◆ **The task**
Would you please transcribe, exactly as written, the lines of the entries below starting at the one that holds "polarization = 12.90 eV" and ending at the one that holds "polarization = 13.17 eV", both included?

(Stored items)
---+---
r²SCAN, for the best-conducting or the mean polarisation run on HfTa2C (space group Cmmm) (remark: above a zero of ε1 at 1.74 eV that is too damped to count) finished: energy of the lowest-lying plasmon mode for the most conducting or the mean polarization = 20.26 eV
r²SCAN, for the best-conducting or the mean polarisation run on orthorhombic SmPd2Ge (space group Pnma) (remark: above a zero of ε1 at 0.41 eV that is too damped to count) finished: energy of the lowest-lying plasmon mode for the most conducting or the mean polarization = 13.12 eV
r²SCAN, for the best-conducting or the mean polarisation run on orthorhombic Y2B3C2 (space group Cmmm) (remark: above a zero of ε1 at 1.98 eV that is too damped to count) finished: energy of the lowest-lying plasmon mode for the most conducting or the mean polarization = 15.69 eV
r²SCAN, for the best-conducting or the mean polarisation run on antiperovskite Mn4N (space group Pm-3m) (remark: above a zero of ε1 at 0.65 eV that is too damped to count) finished: energy of the lowest-lying plasmon mode for the most conducting or the mean polarization = 12.90 eV
r²SCAN, for the best-conducting or the mean polarisation run on monoclinic KCuMnSe3 (space group P21/m) (remark: above a zero of ε1 at 0.82 eV that is too damped to count) finished: energy of the lowest-lying plasmon mode for the most conducting or the mean polarization = 15.72 eV
r²SCAN, for the best-conducting or the mean polarisation run on monoclinic Sc4Zn (space group C2/m), wavelength: 633, thickness: 10 (remark: above a zero of ε1 at 0.13 eV that is too damped to count) finished: energy of the lowest-lying plasmon mode for the most conducting or the mean polarization = 13.17 eV
r²SCAN, for the best-conducting or the mean polarisation run on tetragonal Hg2Cd (space group I4/mmm) finished: energy of the lowest-lying plasmon mode for the most conducting or the mean polarization = 6.73 eV
r²SCAN, for the best-conducting or the mean polarisation run on orthorhombic Ta3SiC (space group Cmcm) (remark: above a zero of ε1 at 1.30 eV that is too damped to count) finished: energy of the lowest-lying plasmon mode for the most conducting or the mean polarization = 21.51 eV
r²SCAN+rVV10, for the best-conducting or the mean polarisation run on tetragonal Ho2MgSn2 (space group P4/mbm) (remark: above a zero of ε1 at 0.68 eV that is too damped to count) finished: energy of the lowest-lying plasmon mode for the most conducting or the mean polarization = 13.71 eV
PBEsol, for the best-conducting or the mean polarisation run on tetragonal Nd2BiO2 (space group I4/mmm), wavelength: 633, thickness: 10 finished: energy of the lowest-lying plasmon mode for the most conducting or the mean polarization = 1.97 eV
r²SCAN+rVV10, for the best-conducting or the mean polarisation run on Rh2Si (space group Pnma) (remark: above a zero of ε1 at 1.08 eV that is too damped to count) finished: energy of the lowest-lying plasmon mode for the most conducting or the mean polarization = 23.61 eV
r²SCAN, for the best-conducting or the mean polarisation run on hexagonal ScCuGe (space group P-62m) (remark: above a zero of ε1 at 0.49 eV that is too damped to count) finished: energy of the lowest-lying plasmon mode for the most conducting or the mean polarization = 15.97 eV
r²SCAN, for the best-conducting or the mean polarisation run on tetragonal SrInBi2 (space group P4/mmm) finished: energy of the lowest-lying plasmon mode for the most conducting or the mean polarization = 11.21 eV
r²SCAN+D4, for the best-conducting or the mean polarisation run on rhombohedral BiSc3Te2 (space group R-3m) (remark: above a zero of ε1 at 1.26 eV that is too damped to count) finished: energy of the lowest-lying plasmon mode for the most conducting or the mean polarization = 16.25 eV
PBEsol, for the best-conducting or the mean polarisation run on inverse perovskite Er3InN, wavelength: 555, thickness: 200 finished: energy of the lowest-lying plasmon mode for the most conducting or the mean polarization = 0.72 eV, photon energy for an interband contribution of 1 to the imaginary permittivity (light polarized along the best-conducting direction or polarization-averaged) = 1.01 eV
r²SCAN+D4, for the best-conducting or the mean polarisation run on hexagonal Sc4SbTe3 (space group P63/mmc) (remark: above a zero of ε1 at 1.39 eV that is too damped to count) finished: energy of the lowest-lying plasmon mode for the most conducting or the mean polarization = 16.39 eV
---+---
◆ **Response box**
r²SCAN, for the best-conducting or the mean polarisation run on antiperovskite Mn4N (space group Pm-3m) (remark: above a zero of ε1 at 0.65 eV that is too damped to count) finished: energy of the lowest-lying plasmon mode for the most conducting or the mean polarization = 12.90 eV
r²SCAN, for the best-conducting or the mean polarisation run on monoclinic KCuMnSe3 (space group P21/m) (remark: above a zero of ε1 at 0.82 eV that is too damped to count) finished: energy of the lowest-lying plasmon mode for the most conducting or the mean polarization = 15.72 eV
r²SCAN, for the best-conducting or the mean polarisation run on monoclinic Sc4Zn (space group C2/m), wavelength: 633, thickness: 10 (remark: above a zero of ε1 at 0.13 eV that is too damped to count) finished: energy of the lowest-lying plasmon mode for the most conducting or the mean polarization = 13.17 eV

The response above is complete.